- _Work instructions_: Answer with a number only, stating how many lines of the records hold the word "VASP".

- _Dataset excerpts_:
Relaxed structures: IrPt3Sb8

The amount of Bi in IrPt3Sb8 was varied, by putting it in place of one Sb atom (next to 3 Pt and 1 Sb) in cells of 24 and 12 atoms. In each cell the atoms and the lattice relaxed.

IrPt3Sb8 (R-3), relaxed in N12 (VASP):
{"group": "R-3", "cell": {"a": 9.059, "c": 11.141}, "sites": [["Ir", "3a", 0, 0, 0], ["Pt", "9e", 0, 0.5, 0], ["Sb", "6c", 0, 0, 0.3742], ["Sb", "18f", 0.0007, 0.7546, 0.1237]]}

IrPt3Sb8 (R-3), relaxed in r2SCAN+SOC (our DFT code):
{"group": "R-3", "cell": {"a": 9.161, "c": 11.267}, "sites": [["Ir", "3a", 0, 0, 0], ["Pt", "9e", 0, 0.5, 0], ["Sb", "6c", 0, 0, 0.3753], ["Sb", "18f", 0.0004, 0.2464, 0.8761]]}

IrPt3Sb8 (R-3), relaxed in HSE06 (our DFT code):
{"group": "R-3", "cell": {"a": 9.108, "c": 11.221}, "sites": [["Ir", "3a", 0, 0, 0], ["Pt", "9e", 0, 0.5, 0], ["Sb", "6c", 0, 0, 0.3754], ["Sb", "18f", 0.0005, 0.2461, 0.8759]]}

Bi substituting for Sb (next to 3 Pt and 1 Sb) in IrPt3Sb8 (R-3), 6.25% Bi, relaxed in r2SCAN (our DFT code):
{"group": "R3", "cell": {"a": 9.204, "c": 22.506}, "sites": [["Bi", "3a", 0, 0, 0.6873], ["Ir", "3a", 0, 0, 0.0002], ["Ir", "3a", 0, 0, 0.5005], ["Pt", "9b", 0.0003, 0.5004, 0.4999], ["Pt", "9b", 0.0068, 0.5032, 0.9995], ["Sb", "3a", 0, 0, 0.1864], ["Sb", "3a", 0, 0, 0.3112], ["Sb", "3a", 0, 0, 0.815], ["Sb", "9b", 0.0004, 0.247, 0.562], ["Sb", "9b", 0.0016, 0.247, 0.0618], ["Sb", "9b", 0.0877, 0.6673, 0.605], ["Sb", "9b", 0.0885, 0.6674, 0.105]]}

Bi substituting for Sb (next to 3 Pt and 1 Sb) in IrPt3Sb8 (R-3), 6.25% Bi, relaxed in PBEsol (our DFT code):
{"group": "R3", "cell": {"a": 9.15, "c": 22.335}, "sites": [["Bi", "3a", 0, 0, 0.6871], ["Ir", "3a", 0, 0, 0.0002], ["Ir", "3a", 0, 0, 0.5006], ["Pt", "9b", 0.0002, 0.5004, 0.4999], ["Pt", "9b", 0.0067, 0.5031, 0.9995], ["Sb", "3a", 0, 0, 0.1858], ["Sb", "3a", 0, 0, 0.3115], ["Sb", "3a", 0, 0, 0.8157], ["Sb", "9b", 0.0005, 0.754, 0.9384], ["Sb", "9b", 0.0005, 0.7548, 0.4385], ["Sb", "9b", 0.0005, 0.2467, 0.0616], ["Sb", "9b", 0.0865, 0.4191, 0.2285]]}

Bi substituting for Sb (next to 3 Pt and 1 Sb) in IrPt3Sb8 (R-3), 6.25% Bi, relaxed in N12 (VASP):
{"group": "R3", "cell": {"a": 9.12, "c": 22.165}, "sites": [["Bi", "3a", 0, 0, 0.6871], ["Ir", "3a", 0, 0, 0.0002], ["Ir", "3a", 0, 0, 0.5008], ["Pt", "9b", 0.0003, 0.5006, 0.4998], ["Pt", "9b", 0.0084, 0.5039, 0.9994], ["Sb", "3a", 0, 0, 0.1848], ["Sb", "3a", 0, 0, 0.3111], ["Sb", "3a", 0, 0, 0.817], ["Sb", "9b", 0.0001, 0.7542, 0.9386], ["Sb", "9b", 0.0002, 0.7551, 0.4386], ["Sb", "9b", 0.0008, 0.2468, 0.0615], ["Sb", "9b", 0.0864, 0.4192, 0.2284]]}

Bi substituting for Sb (next to 3 Pt and 1 Sb) in IrPt3Sb8 (R-3), 6.25% Bi, relaxed in r2SCAN+SOC (our DFT code):
{"group": "R3", "cell": {"a": 9.202, "c": 22.489}, "sites": [["Bi", "3a", 0, 0, 0.3126], ["Ir", "3a", 0, 0, 0.4995], ["Ir", "3a", 0, 0, 0.9999], ["Pt", "9b", 0.1667, 0.833, 0.8334], ["Pt", "9b", 0.17, 0.3405, 0.3338], ["Sb", "3a", 0, 0, 0.1848], ["Sb", "3a", 0, 0, 0.6887], ["Sb", "3a", 0, 0, 0.8137], ["Sb", "9b", 0.0004, 0.7541, 0.0617], ["Sb", "9b", 0.0007, 0.755, 0.5617], ["Sb", "9b", 0.0865, 0.4195, 0.1047], ["Sb", "9b", 0.0877, 0.4195, 0.6049]]}

Bi substituting for Sb (next to 3 Pt and 1 Sb) in IrPt3Sb8 (R-3), 6.25% Bi, relaxed in HSE06 (our DFT code):
{"group": "R3", "cell": {"a": 9.152, "c": 22.375}, "sites": [["Bi", "3a", 0, 0, 0.6874], ["Ir", "3a", 0, 0, 0.0002], ["Ir", "3a", 0, 0, 0.5005], ["Pt", "9b", 0.0003, 0.5004, 0.4999], ["Pt", "9b", 0.0065, 0.503, 0.9995], ["Sb", "3a", 0, 0, 0.1863], ["Sb", "3a", 0, 0, 0.3113], ["Sb", "3a", 0, 0, 0.8151], ["Sb", "9b", 0.0004, 0.2471, 0.5619], ["Sb", "9b", 0.0016, 0.247, 0.0618], ["Sb", "9b", 0.0877, 0.6673, 0.6049], ["Sb", "9b", 0.0884, 0.6673, 0.1049]]}

Bi substituting for Sb (next to 3 Pt and 1 Sb) in IrPt3Sb8 (R-3), 12.5% Bi, relaxed in r2SCAN (our DFT code):
{"group": "R3", "cell": {"a": 9.258, "c": 11.209}, "sites": [["Bi", "3a", 0, 0, 0.6282], ["Ir", "3a", 0, 0, 0.9984], ["Pt", "9b", 0.0072, 0.5036, 0.0011], ["Sb", "3a", 0, 0, 0.3724], ["Sb", "9b", 0.0019, 0.7535, 0.8766], ["Sb", "9b", 0.0887, 0.4208, 0.7893]]}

- _Solution to this exercise_: 2